__ABOUT THIS EXERCISE__. Pick out and copy every line below that has the word "limiting".

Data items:

Machine-learning estimates, not calculations

With ML-predicted r2SCAN+rVV10, we obtain for tetragonal Ti$_{5}$Si$_{4}$(100) on rhombohedral Bi(0001) a work of separation W$_{sep}$ of 1.42 J/m2.
With ML-predicted r2SCAN+rVV10, we obtain for tetragonal FePt(101) on orthorhombic NiGe(001) a work of separation W$_{sep}$ of 2.67 J/m2.
Calculations on cubic TiN(100) on tetragonal Hf$_{2}$Ge(101) with ML-predicted r2SCAN+rVV10 yield a work of separation W$_{sep}$ of 1.77 J/m2.
With ML-predicted r2SCAN+rVV10, we obtain for orthorhombic InS(100) on tetragonal CaHI(001) a work of separation W$_{sep}$ of 0.16 J/m2.
With ML-predicted r2SCAN+rVV10, we obtain for orthorhombic Ni$_{2}$Si(101) on cubic Mo(111) a work of separation W$_{sep}$ of 4.55 J/m2.
Calculations on hexagonal TaB$_{2}$(0001) on orthorhombic LaGaO$_{3}$(100) with ML-predicted r2SCAN+rVV10 (remark: this method failed a lab check: work of separation) yield a work of separation W$_{sep}$ of 2.92 J/m2.
Calculations on hexagonal CuS(0001) on tetragonal CuGaS$_{2}$(101) with ML-predicted r2SCAN+rVV10 (remark: this method failed a lab check: work of separation) yield a work of separation W$_{sep}$ of 0.99 J/m2.
Calculations on Fm-3m CaSe(100) on F-43m VFeSb(110) with ML-predicted r2SCAN+rVV10 yield a work of separation W$_{sep}$ of 0.86 J/m2.
Calculations on hexagonal HfB$_{2}$(10$\bar{1}$1) on hexagonal Ru(10$\bar{1}$1) with ML-predicted r2SCAN+rVV10 yield a work of separation W$_{sep}$ of 4.89 J/m2.
Calculations on orthorhombic YSi(010) on orthorhombic Y$_{3}$Ge$_{5}$(001) with ML-predicted r2SCAN+rVV10 yield a work of separation W$_{sep}$ of 2.05 J/m2.
With ML-predicted r2SCAN+rVV10, we obtain for hexagonal YSi$_{2}$(10$\bar{1}$0) on cubic Ir(111) a work of separation W$_{sep}$ of 4.22 J/m2.
With ML-predicted r2SCAN+rVV10, we obtain for F-43m ZnS(100) on I41/a CaMoO4(001) a work of separation W$_{sep}$ of 0.81 J/m2.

Surrogate-model predictions

Compound  Space group  Case  Method  Result
Sc2O3  -  Ca on Sc moving with a neighbouring V_Sc in the -4 charge state, bixbyite  estimated HSE06  kinetic barrier to long-range diffusion 2.61 eV
SiC  F-43m  migration of interstitial chromium, 3C, charge 0  surrogate HSE06  kinetic barrier to long-range diffusion 3.25 eV
GaSb  -  Nb_Ga-V_Ga pair, q = +2, zinc-blende  surrogate HSE06  migration barrier 1.88 eV
zinc-blende GaP  -  interstitial vanadium diffusion, net charge 0  surrogate r²SCAN  migration barrier 1.12 eV
polar orthorhombic HfO2  -  +3 state of diffusing P interstitials  ML-r2SCAN  migration energy 1.41 eV
Nb  Im-3m  vacancy-mediated Re diffusion, bcc, on Nb's site, paired with a vacancy of Nb  ML-predicted r2SCAN  migration barrier 1.79 eV
ZrO2  P42/nmc  interstitially diffusing Ti in the +3 charge state, tetragonal  ML-predicted HSE06  energy barrier for diffusion (excluding formation) 2.31 eV
ZnS  -  interstitially diffusing Te, q = 0, zinc-blende  estimated r2SCAN  energy barrier for diffusion (excluding formation) 0.7 eV
zircon, ZrSiO4  -  interstitial Fe atom [+2]  estimated r2SCAN  diffusion barrier 0.54 eV
BN  -  Cd interstitial carrying total charge 0, zinc-blende  ML-estimated r2SCAN  migration enthalpy 1.37 eV
hcp Co  -  vacancy-assisted I on Co sites (with V_Co)  ML-r2SCAN  kinetic barrier to long-range diffusion 0.97 eV
rutile SnO2  -  Pt(i), q = 0  ML-estimated r2SCAN  kinetic barrier to long-range diffusion 0.88 eV
In2O3  Ia-3  Ge_i in charge state +4, bixbyite  ML-estimated r2SCAN  migration barrier 1.49 eV
La2O3  P-3m1  Zr interstitial carrying total charge +4, hexagonal  ML-r2SCAN  migration barrier 1.93 eV
TaC  Fm-3m  I hopping via vacancies, rock-salt, on C's site, paired with a vacancy of C  ML-estimated r2SCAN  rate-limiting migration barrier 5.59 eV
LiTaO3  -  mobile interstitial Mn in the +3 charge state, rhombohedral  surrogate HSE06  migration barrier 2.03 eV
ZrN  -  Li_N–V_N pair, rock-salt  ML-r2SCAN  rate-limiting migration barrier 3.77 eV
zinc-blende AlAs  -  substitutional Cl on the As sublattice diffusing with a As vacancy carrying total charge +3  estimated HSE06  migration barrier 2.42 eV
TiC  Fm-3m  Pd_Ti–V_Ti complex, rock-salt  ML-predicted r2SCAN  activation energy for migration 4.79 eV
MgO  Fm-3m  strontium hopping via vacancies, rock-salt, on Mg's site, paired with a vacancy of Mg, charge -2  ML-estimated r2SCAN  kinetic barrier to long-range diffusion 2.54 eV
zinc-blende CdTe  -  S atom at an interstitial site carrying total charge +2  ML-predicted r2SCAN  activation energy for migration 0.63 eV
WSe2  -  Sb_int^-1, bulk 2H  ML-HSE06  diffusion barrier 1.26 eV
ZnO  -  C on O moving with a neighbouring V_O in charge state -2, wurtzite  surrogate HSE06  migration barrier 2.81 eV
C  Fd-3m  iron hopping via vacancies, diamond-cubic, on C's site, paired with a vacancy of C, charge +1  ML-estimated HSE06  diffusion barrier 7.08 eV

Surrogate-model predictions

Formula	Method	Remark	Work of separation [J/m²]
LuIr2(100) [Fd-3m] grown on ZnGa2S4(100) [I-4]	ML-estimated r2SCAN+rVV10	this method failed a lab check: work of separation	1.83
Li3Sb(111) [Fm-3m] grown on InSb(111)A [F-43m]	ML-estimated r2SCAN+rVV10	-	1.06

Surrogate-model predictions

- diamond cubic Si in Fd-3m, Al on Si's site next to interstitial vanadium (V, which isn't a vacancy): ML-predicted DFT-HSE06 binding energy Eb for Al_Si′ + vanadium_i^{••} → (Al_Si–vanadium_i)^{•} (positive means attraction) 1.17 eV
- SnO2 in P42/mnm, Mn in interstitial configuration [+1], rutile: ML-r2SCAN activation energy for migration 0.42 eV
- anatase TiO2, C at an O site next to an extra, interstitial Na atom: ML-HSE06 (remark: shallow levels aren't counted) ε(+7/+5) referenced to the valence band edge 2.36 eV
- AlN in P63mc, Sb on interstitial sites [0], wurtzite: ML-r2SCAN diffusion barrier 1.34 eV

Machine-learning estimates, not calculations

[ML-estimated r²SCAN+rVV10] Fm-3m TiC(100) on Fm-3m Co2MnSn(110): work of separation = 2.89 J m⁻²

Machine-learning estimates, not calculations

compound & functional & work of separation [J/m²] \\
\hline
Al(100) (Fm-3m)/SrTl(110) (Pm-3m) stack & ML-r2SCAN+rVV10 & 1.53 \\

__TASK ANSWER__.
TaC  Fm-3m  I hopping via vacancies, rock-salt, on C's site, paired with a vacancy of C  ML-estimated r2SCAN  rate-limiting migration barrier 5.59 eV
ZrN  -  Li_N–V_N pair, rock-salt  ML-r2SCAN  rate-limiting migration barrier 3.77 eV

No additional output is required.